PROBLEM DESCRIPTION: Nothing but the lines from the one with "a-Al-Mg-Zn-O (cation ratio" down to the one with "amorphous aluminum-germanium-phosphorus-selenium (18" should be returned, exactly and with both ends included, from the material below.

** Opening DATA FOR THIS TASK block **

Estimates, from a fitted model

Columns: ML-estimated lattice thermal conductivity κ_L [W/(m K)]; ML-estimated volume per atom V₀ [Å³]; ML-estimated thermal conductivity κ [W/(m K)]; ML-estimated Debye temperature θ_D [K]; ML-estimated volume modulus [GPa]
MgZr(RuSb)2 = 3.41 18.99 4.6 306 130
Al0.7Zr0.3Ru [Pm-3m] = 14.5 14.57 38 438 200
Nb₀.₈₆AlCo₀.₇Ru₀.₃ = 9.2 14.57 11 414 190
orthorhombic MgSiNi [Pnma, No. 62] = 4.90 14.18 34 468 110
Co₂Ti₀.₁₅V₀.₈₅Sn = 7.8 13.68 9 355 180
KBe4P3 = 7.2 15.75 7.9 541 57
Ce₀.₈₉Fe₄S₀.₀₃N₁₁.₉₉ = 11.2 11.27 11 502 100
NdNi₀.₇₂Bi₂.₀₃₃Sb₀.₁₀₇ = 1.24 25.7 9 187 73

Estimates from a network trained on simulations for possibly hypothetical materials (not calculations).

Within ML-r2SCAN+rVV10, a-Al$_{19.2}$Zr$_{13.9}$Hf$_{5.3}$Si$_{2.5}$O$_{33.1}$N$_{26}$ (remark: a learned potential made the glass) is found to have a ρ of 5.1 g/cm³.

Within ML-r2SCAN+rVV10, amorphous germanium-silicon-selenium (32 at.% Ge, 29 at.% Si and 39 at.% Se) (remark: a learned potential made the glass) is found to have a ρ of 4.0 g/cm³.

amorphous Al57Si25P18 oxide was studied in ML-r2SCAN+rVV10 (remark: a learned potential made the glass), where its ρ equals 2.6 g/cm³.

a-Ti$_{25.8}$Si$_{12.7}$O$_{30.8}$N$_{30.8}$ was studied in ML-r2SCAN+rVV10 (remark: a learned potential made the glass), where its ρ equals 3.7 g/cm³.

Within ML-r2SCAN+rVV10, a-Bi-Si-Al-O (cation ratio Bi:Si:Al = 66:26:8) (remark: a learned potential made the glass) is found to have a ρ of 7.0 g/cm³.

Within ML-r2SCAN+rVV10, amorphous Hf18As15Nb10Pb57 (remark: a learned potential made the glass) is found to have a ρ of 9.6 g/cm³.

amorphous indium-arsenic (32 at.% In and 68 at.% As) was studied in ML-r2SCAN+rVV10 (remark: a learned potential made the glass), where its ρ equals 5.9 g/cm³.

a-Al-La-P-O (cation ratio Al:La:P = 67:18:15) was studied in ML-r2SCAN+rVV10 (remark: a learned potential made the glass), where its ρ equals 3.7 g/cm³.

a-Mg$_{28.5}$Si$_{18.2}$O$_{29.8}$N$_{23.4}$ was studied in ML-r2SCAN+rVV10 (remark: a learned potential made the glass), where its ρ equals 2.9 g/cm³.

Within ML-r2SCAN+rVV10, a-(Si$_{0.42}$Ti$_{0.37}$Zr$_{0.21}$)O$_{2}$ (remark: a learned potential made the glass) is found to have a ρ of 3.4 g/cm³.

amorphous gallium-antimony-selenium (52 at.% Ga, 12 at.% Sb and 36 at.% Se) was studied in ML-r2SCAN+rVV10 (remark: a learned potential made the glass), where its ρ equals 5.2 g/cm³.

Within ML-r2SCAN+rVV10, amorphous arsenic-antimony-tellurium-sulfur (9 at.% As, 35 at.% Sb, 46 at.% Te and 10 at.% S) (remark: a learned potential made the glass) is found to have a ρ of 5.6 g/cm³.

Within ML-r2SCAN+rVV10, amorphous Zn43Sn35In22 oxide (remark: a learned potential made the glass) is found to have a ρ of 6.4 g/cm³.

Within ML-r2SCAN+rVV10, amorphous Si46Y24Cr24W6 oxide (remark: a learned potential made the glass) is found to have a ρ of 3.8 g/cm³.

a-Al-Mg-Zn-O (cation ratio Al:Mg:Zn = 59:31:10) was studied in ML-r2SCAN+rVV10 (remark: a learned potential made the glass), where its ρ equals 3.2 g/cm³.

amorphous N49W31Zn20 oxide was studied in ML-r2SCAN+rVV10 (remark: a learned potential made the glass), where its ρ equals 4.7 g/cm³.

a-Si$_{38.4}$Zr$_{1.2}$O$_{23}$N$_{37.5}$ was studied in ML-r2SCAN+rVV10 (remark: a learned potential made the glass), where its ρ equals 2.9 g/cm³.

Within ML-r2SCAN+rVV10, a-Si$_{34.1}$Y$_{5.5}$Mg$_{2.5}$O$_{16.2}$N$_{41.7}$ (remark: a learned potential made the glass) is found to have a ρ of 3.3 g/cm³.

amorphous aluminum-germanium-phosphorus-selenium (18 at.% Al, 25 at.% Ge, 11 at.% P and 46 at.% Se) was studied in ML-r2SCAN+rVV10 (remark: a learned potential made the glass), where its ρ equals 4.2 g/cm³.

iron-cobalt-boron metallic glass (61 at.% Fe, 11 at.% Co and 28 at.% B) was studied in ML-r2SCAN (remark: a learned potential made the glass), where its ρ equals 7.3 g/cm³.

Within ML-r2SCAN+rVV10, amorphous tin-germanium-arsenic-tellurium (10 at.% Sn, 43 at.% Ge, 27 at.% As and 20 at.% Te) (remark: a learned potential made the glass) is found to have a ρ of 5.5 g/cm³.

amorphous Na42Ni36Ba22 oxide was studied in ML-r2SCAN+rVV10 (remark: a learned potential made the glass), where its ρ equals 4.5 g/cm³.

Within ML-r2SCAN+rVV10, a-Zr-Ta-Mg-O (cation ratio Zr:Ta:Mg = 64:23:13) (remark: a learned potential made the glass) is found to have a ρ of 6.0 g/cm³.

Within ML-r2SCAN+rVV10, amorphous B/Mg-doped HfO$_{2}$ (14 cation % B and 10 cation % Mg) (remark: a learned potential made the glass) is found to have a ρ of 8.3 g/cm³.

Estimates, from a fitted model

Columns: ML-estimated energy gap [electron-volts]; ML-estimated melting point [K]; ML-estimated Young's modulus [GPa]; ML-estimated atomic volume [Å³]
YbS0.4Se0.6 1.23 2107 100 25
Ni0.99Cu0.01O 3.72 2186 230 9.1
Cu2As3Br 1.27 831 56 22
Pb3MgNb1.5P0.5O9 3.48 1399 120 13.3
CrSnTe3 [R-3, #148] 0.20 1007 41 29
EuFeCu2S4 1.03 1258 67 19.3
Al4Ge2.25Si0.75 0.84 945 100 20
Cs2Sr3P4O14 [P212121, #19] 6.62 1430 55 16.4
CsHoCd0.4Zn0.6Se3 [Cmcm, #63] 2.47 1477 41 30
CuInS0.33Se1.67 1.01 1186 60 24
Cs2PdBr4.4Cl1.6 1.59 642 16 33
Tb0.01Gd0.833Eu0.01Lu0.147AlO3 6.97 2196 290 10.6
ErTa7O19 4.32 1872 140 12.2
Sr2Bi2Se5 0.83 1301 56 29
In0.9Ga0.1As0.97P0.03 0.53 1137 73 27
Al0.25SbGa0.75 [F-43m] 0.98 1004 79 29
According to ML-DFT (r2SCAN), the largely disordered NbHf/ZrO2 interface, interfacial oxygen 2 nm⁻² (remark: a learned potential made the glass) has an unrelaxed interfacial separation energy per unit area of 4.13 J m-2. According to ML-DFT (r2SCAN), a HfGe2/InAlP2(110) Schottky contact has a specific interface energy γi of 0.45 J m-2. According to ML-DFT (r2SCAN), Ni4AuN in P4/m has an estimated energy gap of 0.00 eV. According to ML-r2SCAN+rVV10, Rh(110)/single-layer WSSe (Se side down) has an unrelaxed separation energy per unit area of 1.41 J m-2. At the ML-r2SCAN+rVV10 level, the (110) surface of InPC2 in I-42d shows a surface energy γ of 1.99 J m-2. According to ML-r2SCAN+rVV10, amorphous In0.41Si0.23Sn0.21Ga0.15O1.72 (remark: a learned potential made the glass) has a material density of 5.54 g cm⁻³. At the ML-DFT (r2SCAN) level, AsTe2 in C2 shows a r2SCAN electronic dielectric constant of 17.2. At the ML-r2SCAN+rVV10 with HSE06 band edges level, an indium-on-cadmium substitution in Cd3Se2S in Cc (growth conditions most conducive to defect formation) (remark: further charges may be stable) shows a formation energy (EF = Eg/2) of -0.49 eV.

Task: estimate the ML-r2SCAN+rVV10 result for C9H7ClO2 (P2_1/c).
Answer: modulus of rigidity (G) 5.7 GPa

ML estimates for possibly hypothetical materials.

We ran ML-r2SCAN+U on a learned potential's paths on F interstitial migration in F2NaO4SV [Pccn, no. 56] (ion charge: -1, path: the easiest) and found that its migration energy barrier is 0.31 eV.
We ran ML-HSE06 on a learned potential's paths on O vacancy (V_O) diffusion in Hf15IO32 [P1, no. 1] (ion charge: -2, path: the easiest) and found that its migration energy barrier is 1.05 eV.
When Sr migration by the vacancy mechanism in Rb2SrV4O12 [P4/nbm] (charge: 3, path: the easiest) is calculated with ML-HSE06 on a learned potential's paths, the migration energy barrier is 2.25 eV.
When Sn vacancy (V_Sn) diffusion in ordered In1.75Ga0.25Sn [C2/m, no. 12] (path: the easiest) is calculated with ML-r2SCAN on a learned potential's paths, the migration energy barrier is 0.54 eV.
We ran ML-HSE06 on a learned potential's paths on Pb interstitial migration in O6PbTa2 [C2/c, no. 15] (ion charge: 2, path: the easiest) and found that its migration energy barrier is 0.86 eV.
When Ge migration by the vacancy mechanism in FeGe2 [Pmmm] (path: the easiest) is calculated with ML-r2SCAN on a learned potential's paths, the migration energy barrier is 0.43 eV.
We ran ML-r2SCAN on a learned potential's paths on Se migration by the vacancy mechanism in YSe2 [P4/nmm] (path: the easiest) and found that its migration energy barrier is 0.50 eV.
When Si migration by the interstitial mechanism in Si [Fd-3m] (path: the easiest) is calculated with ML-r2SCAN on a learned potential's paths, the migration energy barrier is 0.40 eV.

Within ML-r²SCAN, spinel Lu2MgSe4(100) is found to have an ionization potential (IP) of 5.88 eV.
Within ML-r²SCAN+rVV10, the (011) surface of Fr2SnO2 (P-1) is found to have an ionization potential (IP) of 2.69 eV.
Within ML-r²SCAN+rVV10, Hg2ZnTe3(101) (Imm2, orthorhombic) is found to have an ionization potential (IP) of 5.26 eV.
Within ML-r²SCAN, the (010) surface plane of scandium arsenate (ScAsO4) (P2/c, monoclinic) is found to have an ionization potential (IP) of 8.14 eV.
NaSr4Ru3O12(010) (P2_1/c, monoclinic) was studied in ML-r²SCAN+rVV10, where its ionization potential (IP) equals 4.89 eV.
Sr12P3H2Se6I3Br2(-111) (P-1, triclinic) was studied in ML-r²SCAN, where its ionization potential (IP) equals 4.21 eV.
Within ML-r²SCAN, the (100) surface plane of arsenopyrite (iron arsenic sulfide) is found to have an ionization potential (IP) of 5.27 eV.
The (211) surface of Al2GeSe (I-42d) was studied in ML-r²SCAN+rVV10, where its ionization potential (IP) equals 5.04 eV.
The (150) surface of BaCoO2Cl (Cmcm) was studied in ML-r²SCAN, where its ionization potential (IP) equals 4.39 eV.
Within ML-r²SCAN, TiSn6O8(111) (F-43m, cubic) is found to have an ionization potential (IP) of 5.09 eV.
Within ML-r²SCAN+rVV10, the (11-20) surface of NaZnF3 (R3c) is found to have an ionization potential (IP) of 7.88 eV.
The (02-27) surface of CaAuTiNbO6 (R3) was studied in ML-r²SCAN, where its ionization potential (IP) equals 5.94 eV.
Neural-network predictions:

When Cu2SeS (space group I-42d) is calculated with ML-DFT (r2SCAN) (remark: without LO-TO splitting), the highest phonon wavenumber at q = 0 (without LO–TO splitting) is 311 cm-1. We ran ML-r2SCAN+U on BaCd2CoO5 (space group Pbcn) (remark: without LO-TO splitting) and found that its highest phonon wavenumber at q = 0 (without LO–TO splitting) is 690 cm-1. We ran ML-r2SCAN+U on tetragonal As1 Ga1 O7 Sr3 (space group I4mm, tetragonal) (remark: without LO-TO splitting) and found that its highest phonon wavenumber at q = 0 (without LO–TO splitting) is 754 cm-1. We ran ML-r2SCAN+rVV10 on BiO(NO3) (space group Pcca) (remark: without LO-TO splitting) and found that its highest phonon wavenumber at q = 0 (without LO–TO splitting) is 1547 cm-1. We ran ML-DFT (r2SCAN) on trigonal Dy1 Lu1 O2 S1 (space group P3m1, trigonal) (remark: without LO-TO splitting) and found that its highest phonon wavenumber at q = 0 (without LO–TO splitting) is 499 cm-1. We ran ML-r2SCAN+D4 on monoclinic Ga2 O15 S2 Se6 (space group P2_1, monoclinic) (remark: without LO-TO splitting) and found that its highest phonon wavenumber at q = 0 (without LO–TO splitting) is 1131 cm-1. When orthorhombic Cu1 K2 P1 (space group Cmcm, orthorhombic) is calculated with ML-r2SCAN+rVV10 (remark: without LO-TO splitting), the highest phonon wavenumber at q = 0 (without LO–TO splitting) is 353 cm-1. When tetragonal Ba2 O1 Se1 (space group P4/nmm, tetragonal) is calculated with ML-r2SCAN+rVV10 (remark: without LO-TO splitting), the highest phonon wavenumber at q = 0 (without LO–TO splitting) is 376 cm-1. We ran ML-r2SCAN+U on K6Fe2O5 (space group P42/mnm) (remark: without LO-TO splitting) and found that its highest phonon wavenumber at q = 0 (without LO–TO splitting) is 650 cm-1. When orthorhombic Ca3 H12 O3 Sc4 (space group Cmc2_1, orthorhombic) is calculated with ML-DFT (r2SCAN) (remark: without LO-TO splitting), the highest phonon wavenumber at q = 0 (without LO–TO splitting) is 1521 cm-1. When Bi2TaO3(PO4) (space group Cm) is calculated with ML-r2SCAN+U (remark: without LO-TO splitting), the highest phonon wavenumber at q = 0 (without LO–TO splitting) is 1042 cm-1. We ran ML-DFT (r2SCAN) on MnAl (space group P4/mmm) (remark: without LO-TO splitting) and found that its highest phonon wavenumber at q = 0 (without LO–TO splitting) is 321 cm-1. When Bi4As4O11Se (space group P1) is calculated with ML-r2SCAN+D4 (remark: without LO-TO splitting), the highest phonon wavenumber at q = 0 (without LO–TO splitting) is 724 cm-1. When monoclinic Ho3 O44 P6 Sb3 Sr16 (space group Pm, monoclinic) is calculated with ML-DFT (r2SCAN) (remark: without LO-TO splitting), the highest phonon wavenumber at q = 0 (without LO–TO splitting) is 1059 cm-1. When monoclinic As1 O5 Sb1 (space group C2/c, monoclinic) is calculated with ML-DFT (r2SCAN) (remark: without LO-TO splitting), the highest phonon wavenumber at q = 0 (without LO–TO splitting) is 960 cm-1. We ran ML-r2SCAN+rVV10 on tetragonal Al1 Ga1 I6 (space group P4_12_12, tetragonal) (remark: without LO-TO splitting) and found that its highest phonon wavenumber at q = 0 (without LO–TO splitting) is 334 cm-1.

* PtGa<sub>2</sub> on a 4H-SiC(000-1) substrate: ML-DFT (r2SCAN) specific interfacial energy 1.59 J m⁻²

Neural-network predictions for possibly hypothetical materials (not calculations):

When a neutral Co vacancy in Co3Mo [Fm-3m] (Co-rich) is calculated with ML-DFT-r2SCAN, the formation enthalpy is 1.5 eV.
When neutral V_{N} in orthorhombic Au2LaN3 [No. 36] (at the N-rich extreme) is calculated with ML-DFT-r2SCAN, the formation enthalpy is 0.2 eV.
We ran ML-DFT-r2SCAN on neutral V_{N} in monoclinic Hf3N2Nb [No. 11] (at the N-rich extreme) and found that its formation enthalpy is 3.9 eV.
When neutral V_{B} in hexagonal BSn2Y [No. 180] (at the B-rich extreme) is calculated with ML-DFT-r2SCAN, the formation enthalpy is 1.0 eV.
We ran ML-DFT-r2SCAN on a neutral N vacancy in KGaN [P4/nmm] (N-rich) and found that its formation enthalpy is 1.6 eV.
We ran ML-DFT-r2SCAN on neutral V_{F} in monoclinic C18H16FNO2 [No. 4] (at the F-rich extreme) and found that its formation enthalpy is 3.9 eV.
We ran ML-DFT-r2SCAN on neutral V_{Os} in orthorhombic Os17Ti54 [No. 71] (at the Os-rich extreme) and found that its formation enthalpy is 3.2 eV.
When neutral V_{O} in tetragonal BaLaMgO6Sb [No. 131] (at the O-rich extreme) is calculated with ML-DFT-r2SCAN, the formation enthalpy is 4.5 eV.
When neutral V_{Zr} in cubic CuSnZr [No. 216] (at the Zr-rich extreme) is calculated with ML-DFT-r2SCAN, the formation enthalpy is -0.1 eV.
We ran ML-DFT-r2SCAN on a neutral P vacancy in Mg2Ir5InP2 [P4/mbm] (P-rich) and found that its formation enthalpy is 2.2 eV.
We ran ML-DFT-r2SCAN on a neutral Al vacancy in Rh4Be3Al [Im-3m] (Al-rich) and found that its formation enthalpy is 4.7 eV.
When neutral V_{Rh} in orthorhombic B3Nb3Rh [No. 63] (at the Rh-rich extreme) is calculated with ML-DFT-r2SCAN, the formation enthalpy is 2.6 eV.
When neutral V_{Sb} in orthorhombic HfSb3Sc2 [No. 71] (at the Sb-rich extreme) is calculated with ML-DFT-r2SCAN, the formation enthalpy is 3.3 eV.
When neutral V_{Ge} in monoclinic Cu5Ge2S7 [No. 5] (at the Ge-rich extreme) is calculated with ML-DFT-r2SCAN, the formation enthalpy is 2.8 eV.
We ran ML-DFT-r2SCAN on neutral V_{Ca} in cubic Ca3HoN4 [No. 229] (at the Ca-rich extreme) and found that its formation enthalpy is 4.3 eV.
We ran ML-DFT-r2SCAN on a neutral N vacancy in YZr2N3 [P4/mmm] (N-rich) and found that its formation enthalpy is 3.7 eV.
We ran ML-DFT-r2SCAN on neutral V_{Al} in hexagonal Al2Mo2N [No. 194] (at the Al-rich extreme) and found that its formation enthalpy is 1.8 eV.
When neutral V_{S} in monoclinic La2PdS5 [No. 4] (at the S-rich extreme) is calculated with ML-r2SCAN+rVV10, the formation enthalpy is 0.7 eV.
We ran ML-r2SCAN+U on neutral V_{O} in tetragonal Cu2GeO4 [No. 129] (at the O-rich extreme) and found that its formation enthalpy is 3.0 eV.
When neutral V_{Ag} in orthorhombic AgInO2 [No. 33] (at the Ag-rich extreme) is calculated with ML-DFT-r2SCAN, the formation enthalpy is 1.0 eV.
We ran ML-DFT-r2SCAN on neutral V_{N} in orthorhombic CeN4Th2 [No. 55] (at the N-rich extreme) and found that its formation enthalpy is 2.7 eV.
We ran ML-DFT-r2SCAN on neutral V_{Ba} in tetragonal BaHf2Pd4Sr [No. 123] (at the Ba-rich extreme) and found that its formation enthalpy is 1.8 eV.
We ran ML-DFT-r2SCAN on neutral V_{Ir} in trigonal Ca2Ir3Ni63Zn4 [No. 156] (at the Ir-rich extreme) and found that its formation enthalpy is 1.2 eV.
We ran ML-DFT-r2SCAN on neutral Vac_{V} in monoclinic N3V2Zr2 [No. 12] (at the V-rich extreme) and found that its formation enthalpy is 2.2 eV.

** Closing DATA FOR THIS TASK block **

SOLUTION FOR THIS PROBLEM:
a-Al-Mg-Zn-O (cation ratio Al:Mg:Zn = 59:31:10) was studied in ML-r2SCAN+rVV10 (remark: a learned potential made the glass), where its ρ equals 3.2 g/cm³.

amorphous N49W31Zn20 oxide was studied in ML-r2SCAN+rVV10 (remark: a learned potential made the glass), where its ρ equals 4.7 g/cm³.

a-Si$_{38.4}$Zr$_{1.2}$O$_{23}$N$_{37.5}$ was studied in ML-r2SCAN+rVV10 (remark: a learned potential made the glass), where its ρ equals 2.9 g/cm³.

Within ML-r2SCAN+rVV10, a-Si$_{34.1}$Y$_{5.5}$Mg$_{2.5}$O$_{16.2}$N$_{41.7}$ (remark: a learned potential made the glass) is found to have a ρ of 3.3 g/cm³.

amorphous aluminum-germanium-phosphorus-selenium (18 at.% Al, 25 at.% Ge, 11 at.% P and 46 at.% Se) was studied in ML-r2SCAN+rVV10 (remark: a learned potential made the glass), where its ρ equals 4.2 g/cm³.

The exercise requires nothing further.